#### Exercise aim
Please copy each line in the records below that contains the string "amorphous".

#### Given entries
Approximate values from a learned model for materials that may not exist:

Q: What does ML-r²SCAN give for BeZnTe₂ (I-42d)?
A: The Tr(κL)/3 of the isotopically pure material at 300 K (BTE, r2SCAN functional) is 19.1 W/(m·K).

Task: estimate the ML-r2SCAN+rVV10 result for Cs₂PdTe₂(001) surface (C2/m).
Answer: E_vac − E_VBM 2.45 eV

Task: estimate the ML-r2SCAN with HSE06's shift result for melt-quenched amorphous Ta₂₆.₁Ti₂.₉O₇₁ (remark: a learned potential made the glass; this method failed a lab check).
Answer: predicted Eg (Tauc) 4.53 eV

Q: What does ML-r²SCAN give for a neutral Ta vacancy in CdTa₂O₆ (P4₂/mnm) (Ta-rich)?
A: The defect formation enthalpy ΔHf is 16.25 eV.

Q: What does ML-GGA-PBEsol give for Hf₅Cd₄C₃ (R-3m)?
A: The intrinsic resistivity at 300 K is 16.3 uOhm cm.

Task: estimate the ML-r2SCAN with hybrid band edges result for amorphous Ti0.8Ge0.2O2 on InP (remark: a learned potential made the glass; this method failed a lab check).
Answer: electron tunneling barrier 1.51 eV

Q: What does ML-HSE06 with spin–orbit coupling give for an InₓAl₁₋ₓP (x = 0.75)/In₀.₁₈₇₅Al₀.₈₁₂₅As₀.₅₆₂₅Sb₀.₄₃₇₅ heterostructure, strained to InP (001) (remark: this method failed a lab check)?
A: The ΔEv (In₀.₇₅Al₀.₂₅P relative to In₀.₁₈₇₅Al₀.₈₁₂₅As₀.₅₆₂₅Sb₀.₄₃₇₅) is -0.58 eV.

Task: estimate the ML-r²SCAN result for a neutral Si vacancy in Hf3SiO8 (I-42m) (Si-rich).
Answer: defect formation enthalpy ΔHf 13.26 eV

Task: estimate the ML-r2SCAN+rVV10 result for the NbS₂/1L-MoTe₂ junction.
Answer: rigid work of separation 0.37 J/m²

Task: estimate the ML-HSE06 result for Ba₂ZnSe₃ (Pnma).
Answer: predicted energy gap 2.61 eV

Task: estimate the ML-r2SCAN+rVV10 result for MgV8Co8Pt (C2/m).
Answer: shear modulus 88 GPa

Task: estimate the ML-r2SCAN, quasi-harmonic to first order result for Ti₃Ga₉Ir₃Rh₄ (F-43m).
Answer: mean linear thermal expansion coefficient at 300 K from r2SCAN 9.7 ppm/°C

#### The completed task
Task: estimate the ML-r2SCAN with HSE06's shift result for melt-quenched amorphous Ta₂₆.₁Ti₂.₉O₇₁ (remark: a learned potential made the glass; this method failed a lab check).
Task: estimate the ML-r2SCAN with hybrid band edges result for amorphous Ti0.8Ge0.2O2 on InP (remark: a learned potential made the glass; this method failed a lab check).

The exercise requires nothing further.